Task brief —
From the material below, copy each line that holds the word "r²SCAN".

Supplied records —
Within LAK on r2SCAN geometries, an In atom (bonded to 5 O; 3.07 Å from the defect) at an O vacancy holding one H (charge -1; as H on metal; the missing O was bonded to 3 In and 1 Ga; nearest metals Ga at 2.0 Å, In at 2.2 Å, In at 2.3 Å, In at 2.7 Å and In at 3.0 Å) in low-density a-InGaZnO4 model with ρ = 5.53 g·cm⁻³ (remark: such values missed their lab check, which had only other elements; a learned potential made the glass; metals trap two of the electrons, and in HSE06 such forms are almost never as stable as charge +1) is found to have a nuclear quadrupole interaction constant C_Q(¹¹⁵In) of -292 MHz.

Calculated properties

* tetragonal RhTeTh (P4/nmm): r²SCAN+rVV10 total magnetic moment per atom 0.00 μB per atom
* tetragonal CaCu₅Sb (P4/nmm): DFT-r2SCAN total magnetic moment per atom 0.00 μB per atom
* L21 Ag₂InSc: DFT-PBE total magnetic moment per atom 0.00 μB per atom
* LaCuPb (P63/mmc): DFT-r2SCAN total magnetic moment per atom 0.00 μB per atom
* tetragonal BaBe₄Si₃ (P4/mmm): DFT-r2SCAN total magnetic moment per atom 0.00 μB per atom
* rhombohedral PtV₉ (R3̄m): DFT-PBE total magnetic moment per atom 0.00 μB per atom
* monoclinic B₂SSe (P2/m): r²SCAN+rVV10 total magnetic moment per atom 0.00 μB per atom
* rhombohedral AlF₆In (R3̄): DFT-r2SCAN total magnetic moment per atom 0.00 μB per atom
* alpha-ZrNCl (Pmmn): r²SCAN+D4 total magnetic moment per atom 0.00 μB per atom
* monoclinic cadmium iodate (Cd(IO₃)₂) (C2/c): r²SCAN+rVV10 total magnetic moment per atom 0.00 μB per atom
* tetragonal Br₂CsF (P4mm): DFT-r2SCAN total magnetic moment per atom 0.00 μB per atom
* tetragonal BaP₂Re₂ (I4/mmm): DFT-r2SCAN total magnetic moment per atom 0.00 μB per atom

Solution for this exercise —
* tetragonal RhTeTh (P4/nmm): r²SCAN+rVV10 total magnetic moment per atom 0.00 μB per atom
* monoclinic B₂SSe (P2/m): r²SCAN+rVV10 total magnetic moment per atom 0.00 μB per atom
* alpha-ZrNCl (Pmmn): r²SCAN+D4 total magnetic moment per atom 0.00 μB per atom
* monoclinic cadmium iodate (Cd(IO₃)₂) (C2/c): r²SCAN+rVV10 total magnetic moment per atom 0.00 μB per atom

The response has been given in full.